▶ **Instructions to follow**
All the entries that follow are to be returned exactly.

▶ **Source records**

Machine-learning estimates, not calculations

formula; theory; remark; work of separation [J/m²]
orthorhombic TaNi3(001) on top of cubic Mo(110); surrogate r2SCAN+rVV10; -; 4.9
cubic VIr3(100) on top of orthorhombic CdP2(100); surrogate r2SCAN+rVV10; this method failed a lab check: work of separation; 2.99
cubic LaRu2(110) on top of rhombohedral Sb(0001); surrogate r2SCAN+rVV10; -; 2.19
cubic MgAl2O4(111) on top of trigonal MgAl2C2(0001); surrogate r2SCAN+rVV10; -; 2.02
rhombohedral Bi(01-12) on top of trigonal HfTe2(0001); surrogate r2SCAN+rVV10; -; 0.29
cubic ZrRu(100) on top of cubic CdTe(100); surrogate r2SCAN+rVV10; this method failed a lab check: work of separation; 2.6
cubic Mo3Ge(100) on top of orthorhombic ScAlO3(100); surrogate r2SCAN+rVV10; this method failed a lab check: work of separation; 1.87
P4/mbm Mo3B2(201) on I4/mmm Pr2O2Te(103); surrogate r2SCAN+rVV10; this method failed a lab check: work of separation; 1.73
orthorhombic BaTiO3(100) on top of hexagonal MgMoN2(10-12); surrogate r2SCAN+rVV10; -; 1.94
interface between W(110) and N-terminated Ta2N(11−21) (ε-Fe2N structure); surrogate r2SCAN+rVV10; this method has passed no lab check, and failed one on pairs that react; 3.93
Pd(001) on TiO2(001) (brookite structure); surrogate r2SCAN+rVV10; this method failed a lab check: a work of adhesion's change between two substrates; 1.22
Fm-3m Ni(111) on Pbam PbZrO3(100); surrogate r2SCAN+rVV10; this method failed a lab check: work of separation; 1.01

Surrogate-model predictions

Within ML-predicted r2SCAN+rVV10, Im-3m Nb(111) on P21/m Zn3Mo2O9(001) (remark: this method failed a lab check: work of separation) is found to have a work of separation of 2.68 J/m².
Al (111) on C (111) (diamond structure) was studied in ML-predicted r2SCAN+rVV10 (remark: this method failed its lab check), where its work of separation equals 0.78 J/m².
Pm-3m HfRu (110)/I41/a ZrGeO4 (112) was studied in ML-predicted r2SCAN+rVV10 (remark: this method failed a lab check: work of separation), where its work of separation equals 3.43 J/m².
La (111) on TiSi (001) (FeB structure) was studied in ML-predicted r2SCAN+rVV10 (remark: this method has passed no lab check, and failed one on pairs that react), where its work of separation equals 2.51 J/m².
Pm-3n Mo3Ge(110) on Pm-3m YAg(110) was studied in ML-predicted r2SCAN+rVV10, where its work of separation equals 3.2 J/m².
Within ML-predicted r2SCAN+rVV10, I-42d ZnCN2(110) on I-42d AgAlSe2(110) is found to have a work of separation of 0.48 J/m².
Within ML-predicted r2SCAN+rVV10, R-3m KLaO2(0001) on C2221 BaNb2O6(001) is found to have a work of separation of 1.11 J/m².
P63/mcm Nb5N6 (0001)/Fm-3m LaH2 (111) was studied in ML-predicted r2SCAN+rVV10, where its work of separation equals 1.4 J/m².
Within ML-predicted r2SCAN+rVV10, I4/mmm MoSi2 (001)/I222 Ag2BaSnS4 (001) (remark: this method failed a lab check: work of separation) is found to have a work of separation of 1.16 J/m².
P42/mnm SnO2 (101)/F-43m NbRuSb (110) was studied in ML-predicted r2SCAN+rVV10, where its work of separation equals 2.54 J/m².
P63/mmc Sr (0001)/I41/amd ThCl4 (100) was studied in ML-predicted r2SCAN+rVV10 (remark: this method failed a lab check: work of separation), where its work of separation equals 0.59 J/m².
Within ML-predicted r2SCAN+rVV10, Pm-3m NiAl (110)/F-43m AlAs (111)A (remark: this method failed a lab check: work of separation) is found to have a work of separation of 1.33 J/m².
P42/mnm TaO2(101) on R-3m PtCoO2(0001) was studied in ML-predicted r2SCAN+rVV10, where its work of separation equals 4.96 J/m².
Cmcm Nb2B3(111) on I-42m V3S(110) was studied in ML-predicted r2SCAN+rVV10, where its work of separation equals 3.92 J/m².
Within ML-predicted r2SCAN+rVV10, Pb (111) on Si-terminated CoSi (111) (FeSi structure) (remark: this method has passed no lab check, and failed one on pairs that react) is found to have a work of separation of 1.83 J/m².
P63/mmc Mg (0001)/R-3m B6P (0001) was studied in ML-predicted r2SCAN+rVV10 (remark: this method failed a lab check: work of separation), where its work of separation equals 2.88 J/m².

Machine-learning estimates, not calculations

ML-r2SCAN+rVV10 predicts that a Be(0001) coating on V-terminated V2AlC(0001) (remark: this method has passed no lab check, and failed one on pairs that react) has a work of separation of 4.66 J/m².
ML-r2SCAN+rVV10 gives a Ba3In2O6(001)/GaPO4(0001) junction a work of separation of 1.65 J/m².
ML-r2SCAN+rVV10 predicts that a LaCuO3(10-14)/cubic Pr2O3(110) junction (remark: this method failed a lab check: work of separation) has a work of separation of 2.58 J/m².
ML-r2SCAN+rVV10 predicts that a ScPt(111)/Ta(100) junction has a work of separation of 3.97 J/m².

▶ **The completed task**
Machine-learning estimates, not calculations

formula; theory; remark; work of separation [J/m²]
orthorhombic TaNi3(001) on top of cubic Mo(110); surrogate r2SCAN+rVV10; -; 4.9
cubic VIr3(100) on top of orthorhombic CdP2(100); surrogate r2SCAN+rVV10; this method failed a lab check: work of separation; 2.99
cubic LaRu2(110) on top of rhombohedral Sb(0001); surrogate r2SCAN+rVV10; -; 2.19
cubic MgAl2O4(111) on top of trigonal MgAl2C2(0001); surrogate r2SCAN+rVV10; -; 2.02
rhombohedral Bi(01-12) on top of trigonal HfTe2(0001); surrogate r2SCAN+rVV10; -; 0.29
cubic ZrRu(100) on top of cubic CdTe(100); surrogate r2SCAN+rVV10; this method failed a lab check: work of separation; 2.6
cubic Mo3Ge(100) on top of orthorhombic ScAlO3(100); surrogate r2SCAN+rVV10; this method failed a lab check: work of separation; 1.87
P4/mbm Mo3B2(201) on I4/mmm Pr2O2Te(103); surrogate r2SCAN+rVV10; this method failed a lab check: work of separation; 1.73
orthorhombic BaTiO3(100) on top of hexagonal MgMoN2(10-12); surrogate r2SCAN+rVV10; -; 1.94
interface between W(110) and N-terminated Ta2N(11−21) (ε-Fe2N structure); surrogate r2SCAN+rVV10; this method has passed no lab check, and failed one on pairs that react; 3.93
Pd(001) on TiO2(001) (brookite structure); surrogate r2SCAN+rVV10; this method failed a lab check: a work of adhesion's change between two substrates; 1.22
Fm-3m Ni(111) on Pbam PbZrO3(100); surrogate r2SCAN+rVV10; this method failed a lab check: work of separation; 1.01

Surrogate-model predictions

Within ML-predicted r2SCAN+rVV10, Im-3m Nb(111) on P21/m Zn3Mo2O9(001) (remark: this method failed a lab check: work of separation) is found to have a work of separation of 2.68 J/m².
Al (111) on C (111) (diamond structure) was studied in ML-predicted r2SCAN+rVV10 (remark: this method failed its lab check), where its work of separation equals 0.78 J/m².
Pm-3m HfRu (110)/I41/a ZrGeO4 (112) was studied in ML-predicted r2SCAN+rVV10 (remark: this method failed a lab check: work of separation), where its work of separation equals 3.43 J/m².
La (111) on TiSi (001) (FeB structure) was studied in ML-predicted r2SCAN+rVV10 (remark: this method has passed no lab check, and failed one on pairs that react), where its work of separation equals 2.51 J/m².
Pm-3n Mo3Ge(110) on Pm-3m YAg(110) was studied in ML-predicted r2SCAN+rVV10, where its work of separation equals 3.2 J/m².
Within ML-predicted r2SCAN+rVV10, I-42d ZnCN2(110) on I-42d AgAlSe2(110) is found to have a work of separation of 0.48 J/m².
Within ML-predicted r2SCAN+rVV10, R-3m KLaO2(0001) on C2221 BaNb2O6(001) is found to have a work of separation of 1.11 J/m².
P63/mcm Nb5N6 (0001)/Fm-3m LaH2 (111) was studied in ML-predicted r2SCAN+rVV10, where its work of separation equals 1.4 J/m².
Within ML-predicted r2SCAN+rVV10, I4/mmm MoSi2 (001)/I222 Ag2BaSnS4 (001) (remark: this method failed a lab check: work of separation) is found to have a work of separation of 1.16 J/m².
P42/mnm SnO2 (101)/F-43m NbRuSb (110) was studied in ML-predicted r2SCAN+rVV10, where its work of separation equals 2.54 J/m².
P63/mmc Sr (0001)/I41/amd ThCl4 (100) was studied in ML-predicted r2SCAN+rVV10 (remark: this method failed a lab check: work of separation), where its work of separation equals 0.59 J/m².
Within ML-predicted r2SCAN+rVV10, Pm-3m NiAl (110)/F-43m AlAs (111)A (remark: this method failed a lab check: work of separation) is found to have a work of separation of 1.33 J/m².
P42/mnm TaO2(101) on R-3m PtCoO2(0001) was studied in ML-predicted r2SCAN+rVV10, where its work of separation equals 4.96 J/m².
Cmcm Nb2B3(111) on I-42m V3S(110) was studied in ML-predicted r2SCAN+rVV10, where its work of separation equals 3.92 J/m².
Within ML-predicted r2SCAN+rVV10, Pb (111) on Si-terminated CoSi (111) (FeSi structure) (remark: this method has passed no lab check, and failed one on pairs that react) is found to have a work of separation of 1.83 J/m².
P63/mmc Mg (0001)/R-3m B6P (0001) was studied in ML-predicted r2SCAN+rVV10 (remark: this method failed a lab check: work of separation), where its work of separation equals 2.88 J/m².

Machine-learning estimates, not calculations

ML-r2SCAN+rVV10 predicts that a Be(0001) coating on V-terminated V2AlC(0001) (remark: this method has passed no lab check, and failed one on pairs that react) has a work of separation of 4.66 J/m².
ML-r2SCAN+rVV10 gives a Ba3In2O6(001)/GaPO4(0001) junction a work of separation of 1.65 J/m².
ML-r2SCAN+rVV10 predicts that a LaCuO3(10-14)/cubic Pr2O3(110) junction (remark: this method failed a lab check: work of separation) has a work of separation of 2.58 J/m².
ML-r2SCAN+rVV10 predicts that a ScPt(111)/Ta(100) junction has a work of separation of 3.97 J/m².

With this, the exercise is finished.